Go through the following data and transcribe exactly the stretch of lines from the one holding "According to DD-PBE0" to the one holding "At the HSE06 level, interstitial", both included.

Segment Start: Supplied records

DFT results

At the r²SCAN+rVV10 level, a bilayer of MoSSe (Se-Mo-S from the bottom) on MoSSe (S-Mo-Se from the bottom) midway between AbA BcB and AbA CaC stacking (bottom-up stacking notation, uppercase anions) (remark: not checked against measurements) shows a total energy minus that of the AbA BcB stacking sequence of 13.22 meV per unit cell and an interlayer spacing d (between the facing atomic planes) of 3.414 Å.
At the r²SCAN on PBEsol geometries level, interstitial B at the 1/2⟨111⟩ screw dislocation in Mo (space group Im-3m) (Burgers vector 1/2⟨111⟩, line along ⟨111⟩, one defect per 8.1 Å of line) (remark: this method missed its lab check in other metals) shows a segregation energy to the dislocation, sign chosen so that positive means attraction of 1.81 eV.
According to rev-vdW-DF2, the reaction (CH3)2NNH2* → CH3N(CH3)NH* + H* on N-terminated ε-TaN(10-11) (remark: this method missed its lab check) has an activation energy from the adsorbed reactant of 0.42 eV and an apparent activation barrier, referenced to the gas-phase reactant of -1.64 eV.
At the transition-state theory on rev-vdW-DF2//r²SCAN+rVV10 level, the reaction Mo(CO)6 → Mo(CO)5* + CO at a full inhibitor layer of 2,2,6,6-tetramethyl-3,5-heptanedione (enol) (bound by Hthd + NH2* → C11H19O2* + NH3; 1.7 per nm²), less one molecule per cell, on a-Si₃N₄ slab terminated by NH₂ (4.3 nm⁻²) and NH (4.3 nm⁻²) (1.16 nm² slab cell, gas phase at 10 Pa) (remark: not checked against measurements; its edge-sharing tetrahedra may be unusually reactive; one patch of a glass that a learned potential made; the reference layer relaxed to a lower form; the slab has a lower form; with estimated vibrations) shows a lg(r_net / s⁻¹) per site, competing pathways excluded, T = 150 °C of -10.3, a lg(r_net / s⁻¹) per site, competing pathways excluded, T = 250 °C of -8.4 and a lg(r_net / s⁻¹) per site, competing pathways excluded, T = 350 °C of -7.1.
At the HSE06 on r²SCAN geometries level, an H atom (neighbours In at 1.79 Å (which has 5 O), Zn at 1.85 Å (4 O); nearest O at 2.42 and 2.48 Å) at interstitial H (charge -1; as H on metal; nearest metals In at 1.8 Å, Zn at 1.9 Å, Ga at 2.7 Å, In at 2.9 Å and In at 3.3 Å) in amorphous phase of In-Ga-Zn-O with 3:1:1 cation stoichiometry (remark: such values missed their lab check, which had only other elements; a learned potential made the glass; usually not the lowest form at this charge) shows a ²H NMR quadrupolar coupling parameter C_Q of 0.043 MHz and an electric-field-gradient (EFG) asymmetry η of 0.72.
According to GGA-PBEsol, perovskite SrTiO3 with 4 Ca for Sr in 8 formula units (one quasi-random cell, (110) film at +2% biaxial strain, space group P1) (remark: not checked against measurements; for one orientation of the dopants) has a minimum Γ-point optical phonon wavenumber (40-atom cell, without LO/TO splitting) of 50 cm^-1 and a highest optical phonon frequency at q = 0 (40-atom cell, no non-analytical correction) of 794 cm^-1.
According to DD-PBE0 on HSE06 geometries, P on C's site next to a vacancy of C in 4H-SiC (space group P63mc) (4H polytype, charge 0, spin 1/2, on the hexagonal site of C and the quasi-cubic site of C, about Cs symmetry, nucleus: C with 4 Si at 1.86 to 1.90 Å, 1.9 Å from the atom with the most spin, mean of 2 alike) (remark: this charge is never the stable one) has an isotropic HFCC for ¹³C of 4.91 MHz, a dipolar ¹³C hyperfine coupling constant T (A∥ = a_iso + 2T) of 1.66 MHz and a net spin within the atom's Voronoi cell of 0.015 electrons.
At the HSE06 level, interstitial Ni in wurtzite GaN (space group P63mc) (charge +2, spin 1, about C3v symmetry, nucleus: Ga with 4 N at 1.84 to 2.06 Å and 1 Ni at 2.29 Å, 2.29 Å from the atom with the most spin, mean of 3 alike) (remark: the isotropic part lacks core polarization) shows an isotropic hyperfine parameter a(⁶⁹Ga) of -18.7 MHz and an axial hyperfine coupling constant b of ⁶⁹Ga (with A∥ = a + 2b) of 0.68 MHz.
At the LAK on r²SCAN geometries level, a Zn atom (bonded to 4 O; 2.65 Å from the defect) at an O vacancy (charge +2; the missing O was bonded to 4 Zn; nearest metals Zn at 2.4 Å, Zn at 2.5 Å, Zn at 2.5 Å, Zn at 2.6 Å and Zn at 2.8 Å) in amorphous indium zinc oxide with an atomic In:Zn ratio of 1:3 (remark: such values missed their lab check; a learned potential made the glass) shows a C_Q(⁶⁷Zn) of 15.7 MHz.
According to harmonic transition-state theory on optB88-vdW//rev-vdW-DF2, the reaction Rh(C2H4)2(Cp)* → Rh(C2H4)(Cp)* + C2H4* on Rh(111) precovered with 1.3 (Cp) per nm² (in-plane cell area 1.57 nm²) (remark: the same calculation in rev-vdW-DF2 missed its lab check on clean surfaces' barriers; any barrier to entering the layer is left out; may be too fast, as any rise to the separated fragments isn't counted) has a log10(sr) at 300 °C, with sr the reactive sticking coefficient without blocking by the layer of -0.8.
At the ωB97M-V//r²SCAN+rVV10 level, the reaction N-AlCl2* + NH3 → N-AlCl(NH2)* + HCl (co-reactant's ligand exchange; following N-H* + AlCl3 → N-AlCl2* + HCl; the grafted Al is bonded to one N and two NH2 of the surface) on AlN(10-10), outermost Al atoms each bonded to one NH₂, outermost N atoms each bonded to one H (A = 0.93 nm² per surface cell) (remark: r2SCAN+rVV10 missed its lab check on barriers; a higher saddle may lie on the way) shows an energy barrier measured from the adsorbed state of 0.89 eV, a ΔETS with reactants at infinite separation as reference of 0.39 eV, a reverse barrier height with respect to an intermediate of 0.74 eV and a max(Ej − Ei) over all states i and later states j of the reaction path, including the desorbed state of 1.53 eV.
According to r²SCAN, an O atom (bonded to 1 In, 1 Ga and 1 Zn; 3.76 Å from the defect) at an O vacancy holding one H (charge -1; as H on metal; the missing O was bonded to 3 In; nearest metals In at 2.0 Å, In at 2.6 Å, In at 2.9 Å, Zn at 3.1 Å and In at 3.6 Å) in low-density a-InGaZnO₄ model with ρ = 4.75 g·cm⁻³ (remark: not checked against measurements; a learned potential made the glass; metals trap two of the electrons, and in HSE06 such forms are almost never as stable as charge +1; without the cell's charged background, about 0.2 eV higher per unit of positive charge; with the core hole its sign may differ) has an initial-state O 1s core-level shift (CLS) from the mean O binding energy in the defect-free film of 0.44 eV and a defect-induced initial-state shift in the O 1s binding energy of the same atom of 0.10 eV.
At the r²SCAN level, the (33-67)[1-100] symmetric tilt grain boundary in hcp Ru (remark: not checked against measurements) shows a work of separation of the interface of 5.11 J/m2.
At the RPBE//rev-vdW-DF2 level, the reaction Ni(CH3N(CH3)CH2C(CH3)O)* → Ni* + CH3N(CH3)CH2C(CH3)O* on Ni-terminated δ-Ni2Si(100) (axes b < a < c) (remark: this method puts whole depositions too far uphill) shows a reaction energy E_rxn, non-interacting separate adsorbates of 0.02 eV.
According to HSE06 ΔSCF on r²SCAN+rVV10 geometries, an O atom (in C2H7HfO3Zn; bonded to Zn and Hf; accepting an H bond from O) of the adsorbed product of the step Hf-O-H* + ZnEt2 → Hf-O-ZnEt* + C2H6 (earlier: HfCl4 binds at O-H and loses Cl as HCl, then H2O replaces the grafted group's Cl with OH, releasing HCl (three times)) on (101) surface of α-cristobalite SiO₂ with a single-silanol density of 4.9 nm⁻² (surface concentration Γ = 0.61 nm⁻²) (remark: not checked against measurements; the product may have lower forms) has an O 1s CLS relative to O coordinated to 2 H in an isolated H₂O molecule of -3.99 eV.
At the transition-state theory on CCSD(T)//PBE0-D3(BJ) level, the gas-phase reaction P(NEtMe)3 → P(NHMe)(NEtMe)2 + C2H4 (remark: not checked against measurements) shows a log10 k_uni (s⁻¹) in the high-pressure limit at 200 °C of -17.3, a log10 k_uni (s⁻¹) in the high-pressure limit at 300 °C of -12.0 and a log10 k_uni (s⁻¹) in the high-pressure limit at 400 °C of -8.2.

Segment End: Supplied records

*Reply to the task:*
According to DD-PBE0 on HSE06 geometries, P on C's site next to a vacancy of C in 4H-SiC (space group P63mc) (4H polytype, charge 0, spin 1/2, on the hexagonal site of C and the quasi-cubic site of C, about Cs symmetry, nucleus: C with 4 Si at 1.86 to 1.90 Å, 1.9 Å from the atom with the most spin, mean of 2 alike) (remark: this charge is never the stable one) has an isotropic HFCC for ¹³C of 4.91 MHz, a dipolar ¹³C hyperfine coupling constant T (A∥ = a_iso + 2T) of 1.66 MHz and a net spin within the atom's Voronoi cell of 0.015 electrons.
At the HSE06 level, interstitial Ni in wurtzite GaN (space group P63mc) (charge +2, spin 1, about C3v symmetry, nucleus: Ga with 4 N at 1.84 to 2.06 Å and 1 Ni at 2.29 Å, 2.29 Å from the atom with the most spin, mean of 3 alike) (remark: the isotropic part lacks core polarization) shows an isotropic hyperfine parameter a(⁶⁹Ga) of -18.7 MHz and an axial hyperfine coupling constant b of ⁶⁹Ga (with A∥ = a + 2b) of 0.68 MHz.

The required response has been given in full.